* **TASK REQUIREMENTS**:
Repeat exactly, and only, the lines from the one containing "W 7.209 8.708 12.59" through the last line of the data below.
= = =
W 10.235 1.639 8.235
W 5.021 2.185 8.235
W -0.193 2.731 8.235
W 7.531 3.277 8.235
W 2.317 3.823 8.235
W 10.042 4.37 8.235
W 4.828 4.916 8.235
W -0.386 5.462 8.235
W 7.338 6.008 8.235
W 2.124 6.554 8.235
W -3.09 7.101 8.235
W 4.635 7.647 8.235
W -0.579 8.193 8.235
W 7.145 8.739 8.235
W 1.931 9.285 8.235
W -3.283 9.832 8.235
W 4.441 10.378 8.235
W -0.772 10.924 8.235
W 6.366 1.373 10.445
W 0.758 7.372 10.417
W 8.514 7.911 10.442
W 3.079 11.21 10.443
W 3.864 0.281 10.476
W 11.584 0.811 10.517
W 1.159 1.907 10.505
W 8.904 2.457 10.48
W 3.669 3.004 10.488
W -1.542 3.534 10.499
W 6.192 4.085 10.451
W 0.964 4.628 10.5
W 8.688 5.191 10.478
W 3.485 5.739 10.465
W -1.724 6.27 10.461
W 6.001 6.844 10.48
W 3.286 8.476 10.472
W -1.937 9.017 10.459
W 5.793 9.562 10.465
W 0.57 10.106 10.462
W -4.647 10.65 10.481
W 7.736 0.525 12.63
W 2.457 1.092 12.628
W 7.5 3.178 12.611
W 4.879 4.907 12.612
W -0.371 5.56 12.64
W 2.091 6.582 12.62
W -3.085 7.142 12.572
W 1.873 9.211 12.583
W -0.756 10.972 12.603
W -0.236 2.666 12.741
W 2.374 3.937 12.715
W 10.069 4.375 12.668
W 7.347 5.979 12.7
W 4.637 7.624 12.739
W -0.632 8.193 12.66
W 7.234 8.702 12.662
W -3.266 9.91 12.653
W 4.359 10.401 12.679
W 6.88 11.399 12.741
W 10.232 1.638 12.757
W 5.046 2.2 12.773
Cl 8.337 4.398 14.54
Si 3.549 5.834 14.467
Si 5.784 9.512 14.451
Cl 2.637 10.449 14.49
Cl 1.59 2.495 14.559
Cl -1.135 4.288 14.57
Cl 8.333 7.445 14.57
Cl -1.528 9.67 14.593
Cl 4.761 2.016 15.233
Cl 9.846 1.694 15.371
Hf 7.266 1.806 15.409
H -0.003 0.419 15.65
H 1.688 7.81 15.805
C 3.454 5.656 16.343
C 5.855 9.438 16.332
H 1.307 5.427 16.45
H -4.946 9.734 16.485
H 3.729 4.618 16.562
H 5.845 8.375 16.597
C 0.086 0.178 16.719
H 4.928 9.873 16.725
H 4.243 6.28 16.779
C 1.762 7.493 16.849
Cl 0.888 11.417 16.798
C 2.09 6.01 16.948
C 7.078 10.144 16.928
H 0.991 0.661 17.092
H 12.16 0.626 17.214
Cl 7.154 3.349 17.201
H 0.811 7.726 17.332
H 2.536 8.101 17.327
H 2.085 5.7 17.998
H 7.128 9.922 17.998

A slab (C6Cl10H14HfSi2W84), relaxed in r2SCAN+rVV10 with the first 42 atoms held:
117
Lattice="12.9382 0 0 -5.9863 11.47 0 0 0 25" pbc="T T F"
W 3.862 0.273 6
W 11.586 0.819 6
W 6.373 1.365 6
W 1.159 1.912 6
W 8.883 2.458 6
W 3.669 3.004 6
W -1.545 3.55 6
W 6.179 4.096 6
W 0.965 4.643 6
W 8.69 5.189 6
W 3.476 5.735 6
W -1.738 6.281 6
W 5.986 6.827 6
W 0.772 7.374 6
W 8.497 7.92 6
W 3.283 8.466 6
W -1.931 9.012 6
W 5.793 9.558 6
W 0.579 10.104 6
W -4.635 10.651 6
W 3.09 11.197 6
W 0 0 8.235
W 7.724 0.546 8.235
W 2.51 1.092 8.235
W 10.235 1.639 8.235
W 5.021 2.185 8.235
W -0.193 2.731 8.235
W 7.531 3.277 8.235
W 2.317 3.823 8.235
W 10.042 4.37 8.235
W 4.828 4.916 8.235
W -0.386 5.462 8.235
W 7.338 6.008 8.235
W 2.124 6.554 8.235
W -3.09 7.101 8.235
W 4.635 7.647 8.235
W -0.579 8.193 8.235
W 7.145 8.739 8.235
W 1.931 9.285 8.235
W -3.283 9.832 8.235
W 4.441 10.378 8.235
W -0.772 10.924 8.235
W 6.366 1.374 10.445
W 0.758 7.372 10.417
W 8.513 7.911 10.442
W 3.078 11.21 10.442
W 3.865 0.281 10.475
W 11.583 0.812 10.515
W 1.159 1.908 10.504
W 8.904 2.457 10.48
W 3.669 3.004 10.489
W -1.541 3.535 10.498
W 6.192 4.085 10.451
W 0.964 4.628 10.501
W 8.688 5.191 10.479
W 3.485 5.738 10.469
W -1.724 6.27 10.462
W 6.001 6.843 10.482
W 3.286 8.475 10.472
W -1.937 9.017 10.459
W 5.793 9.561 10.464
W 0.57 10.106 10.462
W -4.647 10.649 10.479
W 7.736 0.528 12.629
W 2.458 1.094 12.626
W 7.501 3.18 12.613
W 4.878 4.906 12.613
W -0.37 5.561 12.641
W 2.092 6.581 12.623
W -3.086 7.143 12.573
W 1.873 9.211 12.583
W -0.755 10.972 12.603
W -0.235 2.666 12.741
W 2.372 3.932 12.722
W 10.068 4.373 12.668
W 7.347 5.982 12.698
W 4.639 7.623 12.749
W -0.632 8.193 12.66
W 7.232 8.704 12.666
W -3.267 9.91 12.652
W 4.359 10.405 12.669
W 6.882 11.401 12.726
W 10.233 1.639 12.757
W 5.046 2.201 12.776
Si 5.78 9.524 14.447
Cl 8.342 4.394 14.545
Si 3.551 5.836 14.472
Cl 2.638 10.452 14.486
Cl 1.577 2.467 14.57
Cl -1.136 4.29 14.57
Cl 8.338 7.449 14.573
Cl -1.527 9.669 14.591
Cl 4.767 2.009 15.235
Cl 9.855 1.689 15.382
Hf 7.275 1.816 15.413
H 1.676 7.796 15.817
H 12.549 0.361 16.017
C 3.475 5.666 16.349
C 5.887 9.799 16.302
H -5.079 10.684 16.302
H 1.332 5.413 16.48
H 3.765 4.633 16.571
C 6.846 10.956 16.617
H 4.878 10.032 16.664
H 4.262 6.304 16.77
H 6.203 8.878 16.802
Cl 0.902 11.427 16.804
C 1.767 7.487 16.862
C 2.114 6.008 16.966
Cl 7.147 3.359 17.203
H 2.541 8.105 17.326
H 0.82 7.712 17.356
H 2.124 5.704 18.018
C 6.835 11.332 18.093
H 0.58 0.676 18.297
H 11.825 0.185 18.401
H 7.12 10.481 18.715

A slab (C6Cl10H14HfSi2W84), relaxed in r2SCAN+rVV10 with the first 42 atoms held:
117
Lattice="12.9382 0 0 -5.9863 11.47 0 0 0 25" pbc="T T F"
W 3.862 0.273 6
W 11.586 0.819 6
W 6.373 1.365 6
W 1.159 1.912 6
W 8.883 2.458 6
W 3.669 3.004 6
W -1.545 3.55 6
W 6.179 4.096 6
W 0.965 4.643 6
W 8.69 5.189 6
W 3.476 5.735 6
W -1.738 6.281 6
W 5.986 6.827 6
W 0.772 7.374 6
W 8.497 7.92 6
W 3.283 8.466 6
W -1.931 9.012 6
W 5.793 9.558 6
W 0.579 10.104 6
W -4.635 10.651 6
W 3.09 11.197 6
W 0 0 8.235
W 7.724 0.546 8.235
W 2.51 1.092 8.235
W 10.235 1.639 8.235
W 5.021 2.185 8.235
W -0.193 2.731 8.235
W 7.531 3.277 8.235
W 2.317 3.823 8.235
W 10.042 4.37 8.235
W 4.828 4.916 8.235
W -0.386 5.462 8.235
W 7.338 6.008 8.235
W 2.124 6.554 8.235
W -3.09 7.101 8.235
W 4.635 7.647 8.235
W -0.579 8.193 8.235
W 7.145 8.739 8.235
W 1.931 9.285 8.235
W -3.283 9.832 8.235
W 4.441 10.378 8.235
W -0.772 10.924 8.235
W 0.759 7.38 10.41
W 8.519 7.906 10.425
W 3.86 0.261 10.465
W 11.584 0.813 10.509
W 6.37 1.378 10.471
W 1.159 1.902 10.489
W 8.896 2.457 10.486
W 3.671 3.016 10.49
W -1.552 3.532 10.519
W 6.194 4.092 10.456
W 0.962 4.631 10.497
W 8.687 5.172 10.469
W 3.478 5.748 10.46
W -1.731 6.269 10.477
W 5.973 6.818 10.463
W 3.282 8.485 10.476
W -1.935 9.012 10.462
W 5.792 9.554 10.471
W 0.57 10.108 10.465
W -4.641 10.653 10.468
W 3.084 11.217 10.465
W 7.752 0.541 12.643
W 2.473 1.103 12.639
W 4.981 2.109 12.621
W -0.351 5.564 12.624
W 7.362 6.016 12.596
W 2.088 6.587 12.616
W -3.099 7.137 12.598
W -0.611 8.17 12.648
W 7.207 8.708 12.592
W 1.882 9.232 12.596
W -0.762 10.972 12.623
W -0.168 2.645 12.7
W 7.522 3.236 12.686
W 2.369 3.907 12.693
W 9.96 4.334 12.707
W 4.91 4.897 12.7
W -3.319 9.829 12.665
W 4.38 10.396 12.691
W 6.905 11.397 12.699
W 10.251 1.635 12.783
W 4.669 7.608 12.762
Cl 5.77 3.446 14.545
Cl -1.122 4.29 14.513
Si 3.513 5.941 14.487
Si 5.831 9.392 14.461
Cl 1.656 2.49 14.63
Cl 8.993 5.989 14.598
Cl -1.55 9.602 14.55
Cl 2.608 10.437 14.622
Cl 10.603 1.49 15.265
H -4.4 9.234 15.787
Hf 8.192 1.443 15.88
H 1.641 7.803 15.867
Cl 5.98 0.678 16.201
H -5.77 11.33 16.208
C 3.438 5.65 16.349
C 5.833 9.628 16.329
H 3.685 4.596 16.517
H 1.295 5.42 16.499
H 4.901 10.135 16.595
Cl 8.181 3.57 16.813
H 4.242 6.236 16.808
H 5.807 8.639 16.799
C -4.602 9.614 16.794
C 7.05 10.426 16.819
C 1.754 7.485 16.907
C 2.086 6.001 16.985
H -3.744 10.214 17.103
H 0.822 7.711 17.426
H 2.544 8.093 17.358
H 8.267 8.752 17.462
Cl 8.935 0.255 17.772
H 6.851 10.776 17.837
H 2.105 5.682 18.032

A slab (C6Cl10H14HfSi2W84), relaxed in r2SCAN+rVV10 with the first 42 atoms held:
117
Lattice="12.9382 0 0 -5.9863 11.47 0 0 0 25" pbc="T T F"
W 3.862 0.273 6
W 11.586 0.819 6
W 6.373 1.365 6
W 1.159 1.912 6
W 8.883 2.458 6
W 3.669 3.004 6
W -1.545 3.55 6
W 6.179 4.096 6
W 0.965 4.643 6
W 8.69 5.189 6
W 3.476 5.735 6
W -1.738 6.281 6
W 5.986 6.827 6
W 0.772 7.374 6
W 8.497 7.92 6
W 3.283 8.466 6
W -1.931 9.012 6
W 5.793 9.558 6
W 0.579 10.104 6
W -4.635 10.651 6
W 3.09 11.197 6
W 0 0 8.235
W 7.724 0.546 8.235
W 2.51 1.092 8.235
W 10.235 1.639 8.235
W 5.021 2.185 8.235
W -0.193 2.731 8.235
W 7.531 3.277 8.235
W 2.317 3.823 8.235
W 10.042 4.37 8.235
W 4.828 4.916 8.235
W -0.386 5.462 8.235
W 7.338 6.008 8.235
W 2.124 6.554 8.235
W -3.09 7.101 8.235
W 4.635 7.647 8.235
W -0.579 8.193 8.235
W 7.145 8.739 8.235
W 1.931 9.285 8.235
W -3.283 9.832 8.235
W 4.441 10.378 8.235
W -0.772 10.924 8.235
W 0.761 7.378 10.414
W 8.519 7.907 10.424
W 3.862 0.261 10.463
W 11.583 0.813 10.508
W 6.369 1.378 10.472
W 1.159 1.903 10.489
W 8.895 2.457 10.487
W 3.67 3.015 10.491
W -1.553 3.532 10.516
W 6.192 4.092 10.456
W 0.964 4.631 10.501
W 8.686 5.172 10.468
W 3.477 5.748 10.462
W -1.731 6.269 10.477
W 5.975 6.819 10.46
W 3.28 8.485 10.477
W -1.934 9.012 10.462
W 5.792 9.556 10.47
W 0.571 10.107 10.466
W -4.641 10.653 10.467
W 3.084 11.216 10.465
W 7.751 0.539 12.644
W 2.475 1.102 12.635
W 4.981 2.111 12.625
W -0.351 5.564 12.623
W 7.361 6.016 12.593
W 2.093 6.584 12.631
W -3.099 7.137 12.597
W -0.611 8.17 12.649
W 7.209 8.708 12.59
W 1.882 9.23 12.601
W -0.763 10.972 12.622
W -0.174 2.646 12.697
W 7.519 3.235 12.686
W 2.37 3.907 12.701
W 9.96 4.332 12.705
= = =
* **EXERCISE SOLUTION**:
W 7.209 8.708 12.59
W 1.882 9.23 12.601
W -0.763 10.972 12.622
W -0.174 2.646 12.697
W 7.519 3.235 12.686
W 2.37 3.907 12.701
W 9.96 4.332 12.705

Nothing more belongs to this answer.